Brief
The lines you return must be all those in the data that hold the string "modulus".

(Collected data)
★ ★ ★ ★ ★ ★ ★
Machine-learning estimates.

ML-r²SCAN+rVV10 predicts that SnAsTe3 [P21/m] (remark: without LO-TO splitting) has a maximum zone-center phonon frequency (no LO-TO splitting) of 187 1/cm. ML-r2SCAN gives a (110) slab of TlIrSm4 [No. 216] a surface energy σ of 1.07 J/m2. ML-r2SCAN predicts that glassy Ti55Si19Te14Zr12 (remark: a learned potential made the glass; the modulus is about 15% above a fully relaxed glass's) has a Young's modulus of 110 GPa. ML-r2SCAN gives the (100) surface of MnNi2TePtSeS [P213] a WF of 4.82 eV. ML-r2SCAN gives a neutral Cu vacancy in Pd4PtCu [I422] (Cu-rich) a defect formation energy of 1.34 eV. ML-r2SCAN gives a (111) slab of Nb6Zr3K2Cs6 [No. 65] a surface energy σ of 0.18 J/m2. ML-r2SCAN predicts that Sr2NH [R-3m] (at 300 K) has an isotopically pure κ_ph of 6.2 W m-1 K-1. ML-r2SCAN predicts that the Ge (111)–Ti5Ge3 interface has an interfacial energy σ of 0.94 J/m2.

Approximate values from a learned model for real and hypothetical materials (not simulated directly):

Zr22C46N16H16 glass (ρ = 2.214 g/cm³)
functional: ML-r²SCAN+rVV10
remark: a learned potential made the glass
Young's modulus: 167 GPa

amorphous Co74W21Zr5
functional: ML-r2SCAN meta-GGA
remark: a learned potential made the glass; the modulus is about 15% above a fully relaxed glass's
Young's modulus: 174 GPa

Ga19Ge42Te19S20 glass
functional: ML-r²SCAN+rVV10
remark: a learned potential made the glass
Young's modulus: 50 GPa

Hf0.66Si0.34O1.405N0.396 glass
functional: ML-r²SCAN+rVV10
remark: a learned potential made the glass
Young's modulus: 135 GPa

amorphous Se61Hf39 oxide
functional: ML-r²SCAN+rVV10
remark: a learned potential made the glass
Young's modulus: 57 GPa

amorphous Zr48Ti43Bi9 oxide
functional: ML-r²SCAN+rVV10
remark: a learned potential made the glass
Young's modulus: 123 GPa

Fe88Zn8Ni4 glass
functional: ML-r2SCAN meta-GGA
remark: a learned potential made the glass; the modulus is about 15% above a fully relaxed glass's
Young's modulus: 140 GPa

amorphous Hf59Ti25Sr16 oxide
functional: ML-r²SCAN+rVV10
remark: a learned potential made the glass
Young's modulus: 119 GPa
★ ★ ★ ★ ★ ★ ★
Solution to this problem
ML-r²SCAN+rVV10 predicts that SnAsTe3 [P21/m] (remark: without LO-TO splitting) has a maximum zone-center phonon frequency (no LO-TO splitting) of 187 1/cm. ML-r2SCAN gives a (110) slab of TlIrSm4 [No. 216] a surface energy σ of 1.07 J/m2. ML-r2SCAN predicts that glassy Ti55Si19Te14Zr12 (remark: a learned potential made the glass; the modulus is about 15% above a fully relaxed glass's) has a Young's modulus of 110 GPa. ML-r2SCAN gives the (100) surface of MnNi2TePtSeS [P213] a WF of 4.82 eV. ML-r2SCAN gives a neutral Cu vacancy in Pd4PtCu [I422] (Cu-rich) a defect formation energy of 1.34 eV. ML-r2SCAN gives a (111) slab of Nb6Zr3K2Cs6 [No. 65] a surface energy σ of 0.18 J/m2. ML-r2SCAN predicts that Sr2NH [R-3m] (at 300 K) has an isotopically pure κ_ph of 6.2 W m-1 K-1. ML-r2SCAN predicts that the Ge (111)–Ti5Ge3 interface has an interfacial energy σ of 0.94 J/m2.
Young's modulus: 167 GPa
remark: a learned potential made the glass; the modulus is about 15% above a fully relaxed glass's
Young's modulus: 174 GPa
Young's modulus: 50 GPa
Young's modulus: 135 GPa
Young's modulus: 57 GPa
Young's modulus: 123 GPa
remark: a learned potential made the glass; the modulus is about 15% above a fully relaxed glass's
Young's modulus: 140 GPa
Young's modulus: 119 GPa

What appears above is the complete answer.